• **Goal of the exercise**
Once the line containing "Al$_2$Sr$_2$O$_5$ gate dielectric" is found in the entries below, reproduce it and every line after it, stopping at and including the line containing "check & 0.77 \\"; reproduce nothing else, and keep each line exact.

• **Data to use**
Compound & Method & Remark & Conduction band offset (CBO, the insulator relative to the semiconductor) [eV] \\
\hline
Al$_2$Sr$_2$O$_5$ gate dielectric on Ge$_7$Sn & ML-r²SCAN with hybrid band edges & a learned potential made the glass; this method failed a lab check & 2.97 \\
Si$_{0.8}$Tm$_{0.2}$O$_{1.9}$ gate dielectric on 4H-SiC & ML-r²SCAN with hybrid band edges & a learned potential made the glass; this method failed a lab check; 4f levels left out & 2.33 \\
Si$_{0.7}$Nb$_{0.3}$O$_{2.15}$ gate dielectric on AlGaAs$_2$ & ML-r²SCAN with hybrid band edges & a learned potential made the glass; this method failed a lab check & 0.77 \\
Sc$_{0.5}$Ti$_{0.5}$O$_{1.5}$N$_{0.17}$ gate dielectric on GaN & ML-r²SCAN with hybrid band edges & a learned potential made the glass; this method failed a lab check & 0.80 \\
Zr$_x$Ge$_{1-x}$O$_2$ (x = 0.6) gate dielectric on GaN & ML-r²SCAN with hybrid band edges & a learned potential made the glass; this method failed a lab check & 1.58 \\
Al$_{0.8}$Zn$_{0.2}$O$_{1.4}$ gate dielectric on 1L MoS$_2$ & ML-r²SCAN with hybrid band edges & a learned potential made the glass; this method failed a lab check & 1.91 \\
amorphous B2O3 on 4H-SiC & ML-r²SCAN with hybrid band edges & a learned potential made the glass; this method failed a lab check & 3.68 \\
La$_{0.5}$Ti$_{0.5}$O$_{1.5}$N$_{0.17}$ gate dielectric on Si & ML-r²SCAN with hybrid band edges & a learned potential made the glass; this method failed a lab check & 1.04 \\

formula  symmetry  method  birefringence at long wavelengths
thallium gadolinium telluride (TlGdTe<sub>2</sub>)  R-3m  ML-r2SCAN+rVV10 shifted to the HSE06 gap  0.053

# Estimates from a network trained on simulations for real and hypothetical materials (not first-principles results)

With ML-r²SCAN, we obtain for (NH4)2Cd(NH3)2(C2O4)Cl2 (space group No. 2) a clamped-ion permittivity ε_∞ computed with the r2SCAN functional of 2.56.

Calculations on the BeTe (001)–ZrPd3 interface with ML-r²SCAN yield an areal energy density of the interface of 1.10 J/m2.

Calculations on the 3C-SiC (100)–YAs interface with ML-r2SCAN with HSE06 band edges (remark: this method failed a lab check) yield an n-type barrier height of 0.55 eV.

Calculations on amorphous Zr78Ti11Al11 oxide with ML-r2SCAN+rVV10 (remark: a learned potential made the glass) yield a Young's modulus E of 140 GPa.

Calculations on the (02-21) face of NdHf2P3 (space group No. 164) with ML-r²SCAN yield a work function of 3.39 eV.

With ML-r²SCAN, we obtain for the (110) surface of Ir2Be2Zn (space group I4/mmm) a meta-GGA (r2SCAN) adsorption energy for *C of 1.83 eV.

Calculations on SrAgP (space group No. 194) with ML-HSE yield a predicted electronic band gap of 0.87 eV.

With ML-HSE06 with spin–orbit coupling, we obtain for an Al0.375Ga0.625As0.0625Sb0.9375/Hg0.25Mg0.75S0.9375Te0.0625 heterostructure on a (001) InAs0.875Sb0.125 substrate (remark: this method failed a lab check) a conduction band offset (Hg0.25Mg0.75S0.9375Te0.0625 relative to Al0.375Ga0.625As0.0625Sb0.9375) of -0.60 eV.

With ML-r2SCAN on a learned potential's paths, we obtain for Ag migration by the vacancy mechanism in Ag2CdGeTe4 (space group Pmn21) (charge: 1, path: the easiest) a migration barrier E_m of 0.63 eV.

Calculations on CsLiI2 (space group No. 140) with ML-r2SCAN+rVV10 yield a m_h* of 1.58 mₑ.

Calculations on melt-quenched amorphous Ge26Sb45Se18S11 with ML-r2SCAN+D3 (remark: a learned potential made the glass) yield a per-atom formation energy of -0.04 eV atom⁻¹.

With ML-r2SCAN+rVV10, we obtain for Os (0001)/Ta-terminated Ta2AlC (0001) (211 MAX type) (remark: this method failed a lab check) a reversible work per unit area to separate the interface into two free surfaces of 6.36 J/m2.

With ML-r²SCAN, we obtain for Sr5Zn2Al (space group I4/mcm) a shear modulus of 11.7 GPa.

With ML-HSE, we obtain for Bi2MgSnO6 (space group R3) a clamped-ion dielectric permittivity ε(∞) of 4.91.

With ML-r2SCAN+rVV10, we obtain for amorphous Ni94Sr6 oxynitride with 55% N (remark: a learned potential made the glass) an energy of formation ΔE_f of -0.38 eV atom⁻¹.

With ML-r2SCAN with hybrid band edges, we obtain for the interface between a-Tm0.9Mg0.1O1.45 and 4H-SiC (remark: a learned potential made the glass; this method failed a lab check; 4f levels left out) an electron barrier height of -0.01 eV.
Within ML-r²SCAN+rVV10, ML α-In₂Se₃ (tetrahedral In down) in contact with W(100) is found to have a unrelaxed work of separation of 5.56 J/m².
Within ML-r2SCAN, C1 Ge1 P1 V1 (space group #1) is found to have an energy of formation of -0.24 eV/atom.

{"formula": "AgTaMoO6", "sg": "P-3", "xc": "ML-r²SCAN", "net magnetic moment [μB per atom]": 0.000}
{"formula": "Cu(001) on corundum-structured Ga₂O₃(011̄2)", "xc": "ML-r²SCAN+rVV10", "remark": "this method failed a lab check", "contact angle [degrees]": 104}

Estimates, from a fitted model

# ML-estimated forbidden gap [eV]; ML-estimated heat of formation [eV/atom]; ML-estimated Young's modulus [GPa]; ML-estimated θ_D [K]
Cs2Zn3Si2Se8 3.19 -0.99 32.4 180
InP0.99N0.01 1.27 -0.34 85 300
MnH8S0.9N0.1O8 4.83 -1.31 35.2 380
Cs0.99K0.01CdCl3 4.92 -1.81 39.8 210
CsTi0.2W1.8O6 3.28 -2.34 99 290
Zn5PAuSeS8 2.29 -0.68 64 270
Na0.05K2.95NdAs2S8 2.30 -1.06 24.7 200
K0.91Rb0.09SnBr3 2.66 -1.31 18.5 140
copper(II) tantalate (P-1, no. 2) / ML-r2SCAN and HSE06 / ionic dielectric constant 10
NaMnF3 (Pm-3m) / ML-r2SCAN+U and HSE06 / ionic dielectric constant 15
Ac2Si2S7 (P41, no. 76) / ML-r2SCAN and r2SCAN+rVV10 / ionic dielectric constant 6
Si2AsS2 (Cc, no. 9) / ML-r2SCAN and r2SCAN+rVV10 / ionic dielectric constant 1.3
LiLa2(CN2)2F3 (C2/c, no. 15) / ML-r2SCAN meta-GGA / ionic dielectric constant 10
MnAs4S7 (C2/m, no. 12) / ML-r2SCAN meta-GGA / ionic dielectric constant 102
K4Ga3Ge3O12I (P-43n, no. 218) / ML-r2SCAN meta-GGA / ionic dielectric constant 3.6
RbBiBr4 (C2/c) / ML-r2SCAN and r2SCAN+rVV10 / ionic dielectric constant 5
Sr5SnTe6 (C2/m) / ML-r2SCAN and r2SCAN+rVV10 / ionic dielectric constant 12
Zn2HfO4 (R3m, no. 160) / ML-r2SCAN and HSE06 / ionic dielectric constant 13
ordered MgSn0.5Ge0.5O3 (Pnma, no. 62) / ML-r2SCAN meta-GGA / ionic dielectric constant 7
cadmium sulphate (Pmn21, no. 31) / ML-r2SCAN meta-GGA / ionic dielectric constant 6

{"formula": "amorphous SiO2/HfO2 with an oxide layer of 75% Ge and 25% Be", "xc": "ML-r²SCAN", "remark": "a learned potential made the glass; this method failed a lab check; the HfO2 is largely crystalline", "gate threshold voltage shift [V]": 0.012}
{"formula": "a-SiO2/a-HfO2 (oxide layer: 50% La + 50% Na, 3.6×10¹⁴ cations/cm²)", "xc": "ML-r²SCAN", "remark": "a learned potential made the glass; this method failed a lab check; the HfO2 is largely crystalline", "gate threshold voltage shift [V]": -1.200}
{"formula": "a-SiO2/(B,Pr)O_x/a-HfO2 (B:Pr = 50:50 in the interlayer)", "xc": "ML-r²SCAN", "remark": "a learned potential made the glass; this method failed a lab check; the HfO2 is largely crystalline", "gate threshold voltage shift [V]": -0.423}
{"formula": "a-SiO2/(Nd,P)O_x/a-HfO2 (Nd:P = 50:50 in the interlayer)", "xc": "ML-r²SCAN", "remark": "a learned potential made the glass; this method failed a lab check; the HfO2 is largely crystalline", "gate threshold voltage shift [V]": -0.439}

According to ML-r²SCAN+rVV10, a neutral selenium-site vacancy in Zn5S4Se (space group I-4) (Se-rich) has a formation energy of 4.1 eV.

At the ML-DFT (r2SCAN) level, a neutral actinium-site vacancy in Hf2AcPuO6 (space group Fm-3m) (Ac-rich) shows a formation energy of 2.9 eV.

# Properties predicted by machine learning (not simulated directly)

crystal  space group  case  method  remark  result
BaLaZr2PO5  P4/nmm  -  ML-G0W0 with spin-orbit coupling  -  estimated bandgap energy 1.76 eV
Ba6Sr2Be3ZnAs8  Pmc21  -  ML-r2SCAN and r2SCAN+rVV10  -  ε∞ 8.7
half-Heusler LiGaSi  -  -  ML-r²SCAN  -  static dielectric constant κ 20.0
Pt11Si5  I-42m  Pt vacancy diffusion, path: the easiest  ML-r2SCAN on a learned potential's paths  -  diffusion barrier 1.35 eV
Li18Ca2Sc2O17  Cmcm  antisite Sc on the Ca sublattice, at the chemical potential limit most favorable to the defect  ML-r2SCAN with HSE06 band edges  further charges may be stable  formation energy with the Fermi level at midgap 0.32 eV
HfGe4Bi5  P2/m  -  ML-r²SCAN  -  shear modulus G 18.7 GPa
Fe2RuHg  P42/mcm  -  ML-r²SCAN  -  shear modulus G 41.6 GPa
ScAs on BAs(001)  -  -  ML-r²SCAN  -  interface energy E_int 1.13 J/m^2
R-3m RbLaO2 (0001) covered by P63/mmc MnTe (11-20)  -  -  ML-r2SCAN+rVV10 with HSE06 band edges  -  valence band offset Ev(MnTe) − Ev(RbLaO2) -0.26 eV
Cs2BeTiO4  F-43m  -  ML-r²SCAN  -  electron effective mass 2.77 m₀
NaLaAl4Si4  C2/m  (001) facet  ML-RPBE  -  ΔE_CH3* (RPBE) 0.86 eV
Rh7PdCu6Te  Pmm2  (001) surface  ML-RPBE  -  H adsorption energy (RPBE) -0.30 eV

ML-r2SCAN predicts that Al8GdLiMg6O32Sc8 [#1] has a bulk modulus of 182 GPa. ML-r2SCAN gives MgTl [#221] a plasma frequency of 9.47 eV. ML-r2SCAN with HSE06 band edges gives an Al dopant on a Mg site (Al_Mg) in B2C2Mg [#64] (remark: further charges may be stable) a transition level above valence band (+1/0) of 1.77 eV. ML-r2SCAN+rVV10 gives OSiTe(001) [#24] a surface energy of 0.62 J/m². ML-r2SCAN predicts that CoPt8W2 [#12] has a shear modulus of 107 GPa. ML-r2SCAN+rVV10 gives Mo2O11RaSe2 [#2] a shear modulus of 23.4 GPa. ML-r2SCAN with HSE06 band edges predicts that ZrW2 on ZnO(0001) (remark: this method failed a lab check) has an electron barrier of -0.36 eV. ML-r2SCAN+rVV10 gives Ag3Cs5H2Se5 [#113] a mean electron mass of 0.40 electron masses. ML-r2SCAN predicts that K4W2O6S2·3H2O(001) [#15] has a surface energy of 0.21 J/m². ML-r2SCAN predicts that Cu2Au2Ga [C2/m] has a plasma frequency of 7.57 eV. ML-HSE06 predicts that a Li dopant on a Zn site (Li_Zn) in ZnSnP2 (zinc tin diphosphide) [#122] (remark: further charges may be stable) has a transition level above valence band (0/-1) of 0.02 eV. ML-r2SCAN gives BaLa2N6Ta2 [#139] (temperature: 300 K) an isotopically pure lattice thermal conductivity of 5.1 W/(m K). ML-PBEsol+U predicts that Ba3Mg2MnSbF13 [P-1] has an electronic permittivity of 2.72. ML-r2SCAN+rVV10 with HSE06 band edges predicts that Ga (010) on a rutile-type SnO2 (100) substrate has an electron barrier of -0.55 eV. ML-PBEsol gives MoTe4Ti4(210) [#87] a work function of 3.72 eV. ML-r2SCAN+rVV10 predicts that glassy Ge–Sb–Te–Se (31 at.% Ge, 24 at.% Sb, 23 at.% Te and 22 at.% Se) (remark: a learned potential made the glass) has a Young's modulus of 27.4 GPa. an ML model of the study of adsorption in HSE06 (starting from r2SCAN's structures) predicts that Bi3SbTe2(01-12) [#166] has an adsorption energy of Cl by HSE06 of -0.43 eV. ML-r2SCAN gives a-SiO2/(Tb,Ga)Ox/a-HfO2 (Tb:Ga = 75:25 in the interlayer) (remark: a learned potential made the glass; this method failed a lab check; the HfO2 is largely crystalline) a threshold shift of -0.321 V. ML-r2SCAN gives BiRuSc2(100) [#123] a work function of 3.70 eV. ML-r2SCAN predicts that ordered Sn0.5Ge0.5F3 [#1] has a bulk modulus of 19.9 GPa. ML-r2SCAN with HSE06 band edges predicts that PdSb deposited on Si (100) (remark: this method failed a lab check) has an electron barrier of 0.61 eV. ML-r2SCAN+rVV10 with HSE06 band edges predicts that the 1L-SnSe2/Sn (100) interface (remark: this method failed a lab check) has an electron barrier of 0.06 eV. ML-QSGW predicts that In3LaN4 [#186] has an estimated band gap of 1.77 eV. ML-r2SCAN gives Al6MgO10 [#2] a bulk modulus of 214 GPa.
1. Sc$_2$S$_3$ (space group Pnma): ML-r²SCAN DOS-weighted average phonon frequency ω$_{av}$ 230 cm^-1
2. ZnCu$_7$Ni$_8$Pd$_8$O$_{32}$ (space group C2/c): ML-r²SCAN DOS-weighted average phonon frequency ω$_{av}$ 357 cm^-1
3. Zr$_6$FeGa$_2$ (space group P3$_1$12): ML-r²SCAN DOS-weighted average phonon frequency ω$_{av}$ 143 cm^-1
4. Fe$_3$MoGe$_2$ (space group P6/mmm): ML-r²SCAN DOS-weighted average phonon frequency ω$_{av}$ 193 cm^-1
5. Tl$_2$Pb(OH)$_6$ (space group P2$_1$/c): ML-r²SCAN DOS-weighted average phonon frequency ω$_{av}$ 795 cm^-1
6. IrOF$_2$ (space group Pca2$_1$): ML-r²SCAN DOS-weighted average phonon frequency ω$_{av}$ 354 cm^-1
7. HoSb$_5$ (space group P2$_1$/m): ML-r²SCAN DOS-weighted average phonon frequency ω$_{av}$ 103 cm^-1
8. RbYS$_2$ (space group R$\bar{3}$m): ML-r2SCAN+rVV10 DOS-weighted average phonon frequency ω$_{av}$ 167 cm^-1
9. Rb$_2$ThCl$_6$ (space group P$\bar{3}$m1): ML-r2SCAN+rVV10 DOS-weighted average phonon frequency ω$_{av}$ 117 cm^-1
10. Sb$_4$MgTe$_7$ (space group Cm): ML-r2SCAN+rVV10 DOS-weighted average phonon frequency ω$_{av}$ 99 cm^-1
11. BaN$_2$Ta$_8$ (space group C2/m): ML-r²SCAN DOS-weighted average phonon frequency ω$_{av}$ 201 cm^-1
12. Ba$_5$Pt$_2$O$_9$ (space group P321): ML-r²SCAN DOS-weighted average phonon frequency ω$_{av}$ 269 cm^-1
13. NbAsO$_4$ (space group Cmcm): ML-r2SCAN+U DOS-weighted average phonon frequency ω$_{av}$ 372 cm^-1
14. LaPb3 (space group Pm-3m): ML-r²SCAN DOS-weighted average phonon frequency ω$_{av}$ 65.4 cm^-1
15. IrIn2 (space group Pnnm): ML-r²SCAN DOS-weighted average phonon frequency ω$_{av}$ 120 cm^-1
16. TiFeRu$_2$ (space group P$\bar{1}$): ML-r²SCAN DOS-weighted average phonon frequency ω$_{av}$ 195 cm^-1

• **Completed exercise**
Al$_2$Sr$_2$O$_5$ gate dielectric on Ge$_7$Sn & ML-r²SCAN with hybrid band edges & a learned potential made the glass; this method failed a lab check & 2.97 \\
Si$_{0.8}$Tm$_{0.2}$O$_{1.9}$ gate dielectric on 4H-SiC & ML-r²SCAN with hybrid band edges & a learned potential made the glass; this method failed a lab check; 4f levels left out & 2.33 \\
Si$_{0.7}$Nb$_{0.3}$O$_{2.15}$ gate dielectric on AlGaAs$_2$ & ML-r²SCAN with hybrid band edges & a learned potential made the glass; this method failed a lab check & 0.77 \\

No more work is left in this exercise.